_Exercise_
Once you have located the line containing "According to r²SCAN, BaSbO3" in the material below, return it exactly along with each line after it through the line containing "At the PBEsol+D3(BJ)".

_Record excerpts_
------------------------------
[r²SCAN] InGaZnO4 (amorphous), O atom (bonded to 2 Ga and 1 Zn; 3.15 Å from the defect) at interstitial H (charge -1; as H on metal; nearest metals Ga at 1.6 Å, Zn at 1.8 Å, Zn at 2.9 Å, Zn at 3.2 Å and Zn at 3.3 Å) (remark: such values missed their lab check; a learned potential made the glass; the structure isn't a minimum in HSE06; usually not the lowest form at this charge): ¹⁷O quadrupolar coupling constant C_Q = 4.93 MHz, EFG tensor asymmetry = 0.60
------------------------------
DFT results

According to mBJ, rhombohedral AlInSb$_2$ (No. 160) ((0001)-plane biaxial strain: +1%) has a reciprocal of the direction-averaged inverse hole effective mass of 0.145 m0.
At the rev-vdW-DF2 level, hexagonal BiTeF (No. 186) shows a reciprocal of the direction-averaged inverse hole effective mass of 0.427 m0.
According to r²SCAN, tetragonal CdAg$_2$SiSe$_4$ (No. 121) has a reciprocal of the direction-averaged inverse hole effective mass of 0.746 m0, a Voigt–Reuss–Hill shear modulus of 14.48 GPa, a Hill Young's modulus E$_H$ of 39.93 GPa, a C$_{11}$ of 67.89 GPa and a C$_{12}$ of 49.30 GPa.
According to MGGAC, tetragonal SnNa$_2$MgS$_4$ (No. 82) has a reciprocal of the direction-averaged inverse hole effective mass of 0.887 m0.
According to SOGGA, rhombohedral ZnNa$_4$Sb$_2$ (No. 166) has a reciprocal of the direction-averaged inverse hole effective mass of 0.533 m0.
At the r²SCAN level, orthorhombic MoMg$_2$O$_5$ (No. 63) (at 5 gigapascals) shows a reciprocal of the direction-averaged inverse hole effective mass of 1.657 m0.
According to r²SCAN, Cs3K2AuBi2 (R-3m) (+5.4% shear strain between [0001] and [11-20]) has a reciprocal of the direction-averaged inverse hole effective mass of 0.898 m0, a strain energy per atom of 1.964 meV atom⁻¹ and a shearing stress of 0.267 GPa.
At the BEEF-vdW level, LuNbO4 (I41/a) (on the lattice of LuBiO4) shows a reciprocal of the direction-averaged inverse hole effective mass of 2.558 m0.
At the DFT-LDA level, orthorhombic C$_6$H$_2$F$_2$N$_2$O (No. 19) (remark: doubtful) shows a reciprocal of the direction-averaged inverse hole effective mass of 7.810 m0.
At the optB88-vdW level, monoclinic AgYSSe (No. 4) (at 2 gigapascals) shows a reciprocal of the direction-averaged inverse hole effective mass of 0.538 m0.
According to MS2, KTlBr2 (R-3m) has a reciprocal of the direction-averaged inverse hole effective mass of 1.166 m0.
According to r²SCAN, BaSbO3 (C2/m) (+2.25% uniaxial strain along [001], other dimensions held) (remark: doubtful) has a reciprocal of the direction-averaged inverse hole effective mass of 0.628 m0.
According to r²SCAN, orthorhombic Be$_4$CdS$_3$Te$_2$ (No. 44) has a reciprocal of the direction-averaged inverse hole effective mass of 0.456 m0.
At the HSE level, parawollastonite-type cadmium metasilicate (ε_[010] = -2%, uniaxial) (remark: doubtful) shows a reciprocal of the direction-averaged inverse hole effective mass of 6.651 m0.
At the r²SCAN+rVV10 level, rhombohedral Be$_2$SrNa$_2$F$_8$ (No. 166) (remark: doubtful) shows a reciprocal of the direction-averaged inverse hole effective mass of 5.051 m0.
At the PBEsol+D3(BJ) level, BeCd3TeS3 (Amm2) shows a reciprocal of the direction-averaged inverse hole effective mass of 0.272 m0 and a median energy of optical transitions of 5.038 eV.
------------------------------
_Solved exercise_
According to r²SCAN, BaSbO3 (C2/m) (+2.25% uniaxial strain along [001], other dimensions held) (remark: doubtful) has a reciprocal of the direction-averaged inverse hole effective mass of 0.628 m0.
According to r²SCAN, orthorhombic Be$_4$CdS$_3$Te$_2$ (No. 44) has a reciprocal of the direction-averaged inverse hole effective mass of 0.456 m0.
At the HSE level, parawollastonite-type cadmium metasilicate (ε_[010] = -2%, uniaxial) (remark: doubtful) shows a reciprocal of the direction-averaged inverse hole effective mass of 6.651 m0.
At the r²SCAN+rVV10 level, rhombohedral Be$_2$SrNa$_2$F$_8$ (No. 166) (remark: doubtful) shows a reciprocal of the direction-averaged inverse hole effective mass of 5.051 m0.
At the PBEsol+D3(BJ) level, BeCd3TeS3 (Amm2) shows a reciprocal of the direction-averaged inverse hole effective mass of 0.272 m0 and a median energy of optical transitions of 5.038 eV.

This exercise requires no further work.